#### Work order:
When you reach the line containing "MoOCl4 (split into" in the records below, start copying exactly, and stop once you have copied the line containing "adsorbed CH2, coverage".

#### Data for this exercise:

{"formula": "(111)-oriented CoSi2 with a bare surface ending in the atomic planes Si, Co, Si", "case": "adsorbed atomic H, coverage 0.91 × 10¹⁴ cm⁻²", "xc": "r2SCAN on r2SCAN+rVV10 geometries", "electron work function (EWF) with adsorbate [eV]": 5.23}
{"formula": "adsorbate-free Rh (111) facet", "case": "intact adsorbed Hf(NMe2)4, coverage 1.01 × 10¹⁴ cm⁻²", "xc": "r2SCAN on r2SCAN+rVV10 geometries", "electron work function (EWF) with adsorbate [eV]": 3.33}
{"formula": "bare NiSi(010), in the setting Pnma, whose b is the shortest axis", "case": "intact adsorbed SiH3Cl, coverage 0.89 per nm²", "xc": "r2SCAN on r2SCAN+rVV10 geometries", "remark": "the thin slab distorts; the surface is metastable, as it has a lower form; partly dissociated, with a bond stretched by over 18%; at best metastable, as a reacted form is lower", "electron work function (EWF) with adsorbate [eV]": 4.86}
{"formula": "O/TiN(111) (1 ML in bulk-continuation N sites, 1/3 of the O present as OH)", "case": "intact adsorbed BF3, coverage 1.08 × 10¹⁴ cm⁻²", "xc": "r2SCAN on r2SCAN+rVV10 geometries", "remark": "an idealized termination", "electron work function (EWF) with adsorbate [eV]": 5.03}
{"formula": "bare NiAl(110)", "case": "intact adsorbed NH, coverage 1.08 per nm²", "xc": "r2SCAN on r2SCAN+rVV10 geometries", "electron work function (EWF) with adsorbate [eV]": 4.48}
{"formula": "Ir(111), with a quarter layer of O in fcc hollows (2×2)", "case": "intact adsorbed MeOH, coverage 0.98 per nm²", "xc": "r2SCAN on r2SCAN+rVV10 geometries", "electron work function (EWF) with adsorbate [eV]": 4.86}
{"formula": "adsorbate-free Ru (0001) facet", "case": "adsorbed atomic N, coverage 0.99 × 10¹⁴ cm⁻²", "xc": "r2SCAN on r2SCAN+rVV10 geometries", "electron work function (EWF) with adsorbate [eV]": 5.11}
{"formula": "adsorbate-free Cu (111) facet", "case": "reacted MoOCl4 (split into Cl3MoO (on Cu) and Cl (on Cu)), coverage 1.14 × 10¹⁴ cm⁻²", "xc": "r2SCAN on r2SCAN+rVV10 geometries", "remark": "other products may be lower", "electron work function (EWF) with adsorbate [eV]": 5.62}
{"formula": "bare RuAl(110) surface", "case": "intact adsorbed CH2, coverage 1.00 × 10¹⁴ cm⁻²", "xc": "r2SCAN on r2SCAN+rVV10 geometries", "electron work function (EWF) with adsorbate [eV]": 4.62}
{"formula": "bare W(110)", "case": "reacted MoCl5 (split into Cl2Mo (on W) and 3 × Cl (on W)), coverage 0.88 per nm²", "xc": "r2SCAN on r2SCAN+rVV10 geometries", "remark": "other products may be lower", "electron work function (EWF) with adsorbate [eV]": 4.53}
{"formula": "(110) surface of molybdenum with a 2×1 superstructure of oxygen in threefold hollows at half-monolayer coverage", "case": "intact adsorbed EtOH, coverage 0.89 × 10¹⁴ cm⁻²", "xc": "r2SCAN on r2SCAN+rVV10 geometries", "electron work function (EWF) with adsorbate [eV]": 4.07}
{"formula": "bare Co(0001)", "case": "reacted AlEt3 (split into C4H10Al (on Co) and C2H5 (on Co)), coverage 1.19 per nm²", "xc": "r2SCAN on r2SCAN+rVV10 geometries", "remark": "other products may be lower", "electron work function (EWF) with adsorbate [eV]": 3.99}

#### Solved problem:
{"formula": "adsorbate-free Cu (111) facet", "case": "reacted MoOCl4 (split into Cl3MoO (on Cu) and Cl (on Cu)), coverage 1.14 × 10¹⁴ cm⁻²", "xc": "r2SCAN on r2SCAN+rVV10 geometries", "remark": "other products may be lower", "electron work function (EWF) with adsorbate [eV]": 5.62}
{"formula": "bare RuAl(110) surface", "case": "intact adsorbed CH2, coverage 1.00 × 10¹⁴ cm⁻²", "xc": "r2SCAN on r2SCAN+rVV10 geometries", "electron work function (EWF) with adsorbate [eV]": 4.62}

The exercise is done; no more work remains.